*Problem details*. Of the lines below, write out exactly those from the line with "Sr3Ti2ZrO9; P-3m1, trigonal;" through the line with "Ag2Al2STeSe2; C2, monoclinic;", both included, and skip the rest.

*Stored data*.

▬▬▬

Formula, Space group, Method, Remark, Result
Cu2ZnGeTe3S, Cm, r2SCAN with spin–orbit coupling, "The undoped crystal's own electrons and holes change the coefficient by 10 μV/K or more up to 10¹⁹ per cm³ at 300 K, up to 10²⁰ at 600 K and up to 10²⁰ at 900 K, and the second set's often at heavier doping and lower temperature too. Those values, of which some even have their sign reversed, hang on the overlap, and on giving electrons and holes the same relaxation time. r2SCAN can close a real gap. HSE06 gives these bands a gap of 0.41 eV", "undoped Seebeck coefficient (best conducting, 300 K) 38 μV/K; undoped Seebeck coefficient (best conducting, 600 K) 26 μV/K; undoped Seebeck coefficient (best conducting, 900 K) 20 μV/K; undoped Seebeck coefficient (second, 300 K) 2 μV/K; undoped Seebeck coefficient (second, 600 K) 6 μV/K; undoped Seebeck coefficient (second, 900 K) -86 μV/K"
rhombohedral ZnYPO, R-3m, r2SCAN with spin–orbit coupling, -, undoped Seebeck coefficient (900 K) 157 μV/K
monoclinic Ir4Si5, P2_1/m, HSE06 with spin–orbit coupling, -, undoped Seebeck coefficient (300 K) -2 μV/K; undoped Seebeck coefficient (600 K) -3 μV/K; undoped Seebeck coefficient (900 K) -3 μV/K
trigonal YSiTe3, P-31m, HSE06 with spin–orbit coupling, -, "undoped Seebeck coefficient (a, 600 K) -310 μV/K; undoped Seebeck coefficient (a, 900 K) -267 μV/K; undoped Seebeck coefficient (c, 600 K) 821 μV/K; undoped Seebeck coefficient (c, 900 K) 689 μV/K"
tetragonal AgXe2F10P, I4/mcm, r2SCAN with spin–orbit coupling, -, "undoped Seebeck coefficient (a, 900 K) 112 μV/K; undoped Seebeck coefficient (c, 900 K) 682 μV/K"
monoclinic AgY2P2O, C2/m, r2SCAN with spin–orbit coupling, "The undoped crystal's own electrons and holes change the coefficient by 10 μV/K or more up to 10¹⁹ per cm³ at 300 K, up to 10²⁰ at 600 K and up to 10²⁰ at 900 K, and the second set's often at heavier doping and lower temperature too. Those values, of which some even have their sign reversed, hang on the gap, and on giving electrons and holes the same relaxation time. r2SCAN usually makes a gap too narrow. HSE06 gives these bands a gap of 0.35 eV", "undoped Seebeck coefficient (third, 300 K) 361 μV/K; undoped Seebeck coefficient (third, 600 K) 288 μV/K; undoped Seebeck coefficient (third, 900 K) 267 μV/K"
Sr3SbN, P63/mmc, r2SCAN with spin–orbit coupling, -, "undoped Seebeck coefficient (a, 600 K) -73 μV/K; undoped Seebeck coefficient (a, 900 K) -98 μV/K; undoped Seebeck coefficient (c, 600 K) 333 μV/K; undoped Seebeck coefficient (c, 900 K) 167 μV/K"
defect chalcopyrite zinc indium selenide, -, r2SCAN with spin–orbit coupling, -, undoped Seebeck coefficient (900 K) -526 μV/K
DFT results

Formula; Space group; Case; Theory; Remark; Result
MgAlIn2; I-4m2, tetragonal; biaxial ε_∥ = -3%, (001) plane; DFT (r2SCAN); doubtful; energy relative to the unstrained cell 6.087 meV/atom
Tl2CdZnF6; P4/mmm; +2.4% biaxial strain in the (001) plane, other dimensions held; DFT (r2SCAN); -; "energy relative to the unstrained cell 9.048 meV/atom; mean in-plane stress, positive in tension 3.610 GPa"
Sr3Ti2ZrO9; P-3m1, trigonal; biaxially strained by +2.4% in the (0001) plane, cell otherwise fixed; DFT (r2SCAN); doubtful: two programs disagree under PBEsol; energy relative to the unstrained cell 18.47 meV/atom
NaCl-type MgTe; -; biaxial ε_∥ = +1%, (001) plane; DFT (r2SCAN); -; "energy relative to the unstrained cell 1.679 meV/atom; mean in-plane stress, positive in tension 1.004 GPa"
Ag2Al2STeSe2; C2, monoclinic; biaxial ε_∥ = -0.5%, (001) plane; PET-OMAD-S (machine-learned potential); -; "energy relative to the unstrained cell 0.287 meV/atom; mean in-plane stress, positive in tension -0.369 GPa"
Pb5SnS5Se; P3m1, trigonal; biaxial ε_∥ = +1.2%, (0001) plane; AM05; -; "energy relative to the unstrained cell 1.817 meV/atom; mean in-plane stress, positive in tension 0.950 GPa"
MgZrN2; I4_1/amd, tetragonal; biaxial ε_∥ = -3%, (001) plane; DFT (r2SCAN); -; "energy relative to the unstrained cell 31.74 meV/atom; mean in-plane stress, positive in tension -15.36 GPa"
famatinite Cu3SbS4; I-42m, tetragonal; biaxial ε_∥ = +1.6%, (100) plane; hybrid DFT (HSE06); -; "energy relative to the unstrained cell 2.522 meV/atom; mean in-plane stress, positive in tension 1.269 GPa"
hexagonal La2O3; P-3m1, trigonal; +2.4% shear deformation between [0001] and [11-20]; PET-MAD-S 1.6+D3(BJ) (machine-learned potential); -; "energy relative to the unstrained cell 1.566 meV/atom; shear stress 1.319 GPa"
Mg2CdHgTe4; P3m1, trigonal; biaxial ε_∥ = +1%, (0001) plane; DFT (r2SCAN); -; "energy relative to the unstrained cell 1.500 meV/atom; mean in-plane stress, positive in tension 0.688 GPa"
rhombohedral perovskite KNbO3; -; +1.5% shear deformation between [11-20] and [1-100]; BLYP; -; "energy relative to the unstrained cell 0.538 meV/atom; shear stress 0.908 GPa"
Mg2SnS3O; Cm, monoclinic; +5.4% shear deformation between [001] and [010]; DFT-PBEsol; -; "energy relative to the unstrained cell 3.178 meV/atom; shear stress 0.888 GPa"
First-principles data

[HSE06 (partly with r2SCAN force constants) + T-matrix and Boltzmann transport] cubic BAs (F-43m), F on As's site, neutral, F relaxed off the site, 1e20 defects/cm³ (remark: the same calculation in r2SCAN missed its lab check; from a small supercell, whose images affect the defect strongly): κL (300 K, defect mass perturbation only) = 253 W m⁻¹ K⁻¹, LTC at 300 K with the defect modelled solely by changes in interatomic force constants = 94.8 W m⁻¹ K⁻¹
[PBEsol (partly with r2SCAN force constants) + T-matrix and Boltzmann transport] wurtzite AlN, Cd-on-Al substitution, defect charge -1, conc. 1E20 cm-3, w/o free-carrier scattering, directional avg. (remark: the same calculation in r2SCAN missed its lab check on dopants that give free carriers; the defect's scattering is probably a little low; from a small supercell, whose images affect the defect strongly): LTC at 300 K with the defect modelled solely by changes in interatomic force constants = 192 W m⁻¹ K⁻¹
[r2SCAN + T-matrix and Boltzmann transport] c-Si, substitutional Sc impurity, q = -1, without phonon-carrier scattering (remark: this method missed its lab check on dopants that give free carriers; rough, as it's largely extrapolated to long waves; its structure depends on the supercell's size): lattice thermal conductivity κL (300 K, 1e21 defects/cm³) = 22.8 W m⁻¹ K⁻¹
[r2SCAN + T-matrix and Boltzmann transport] 4H-SiC, Co-on-Si substitution, 4H structure, defect on Si_h with net charge -2 and 3 unpaired electrons, carrier scattering not included, 1e20 defects per cm³, mean over crystal directions (remark: this method missed its lab check on dopants that give free carriers; the defect's scattering is probably a little low; leaves out scattering by the defect's spin or reorientation): LTC at 300 K with the defect modelled solely by changes in interatomic force constants = 298 W m⁻¹ K⁻¹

▬▬▬

*Your solution*.
Sr3Ti2ZrO9; P-3m1, trigonal; biaxially strained by +2.4% in the (0001) plane, cell otherwise fixed; DFT (r2SCAN); doubtful: two programs disagree under PBEsol; energy relative to the unstrained cell 18.47 meV/atom
NaCl-type MgTe; -; biaxial ε_∥ = +1%, (001) plane; DFT (r2SCAN); -; "energy relative to the unstrained cell 1.679 meV/atom; mean in-plane stress, positive in tension 1.004 GPa"
Ag2Al2STeSe2; C2, monoclinic; biaxial ε_∥ = -0.5%, (001) plane; PET-OMAD-S (machine-learned potential); -; "energy relative to the unstrained cell 0.287 meV/atom; mean in-plane stress, positive in tension -0.369 GPa"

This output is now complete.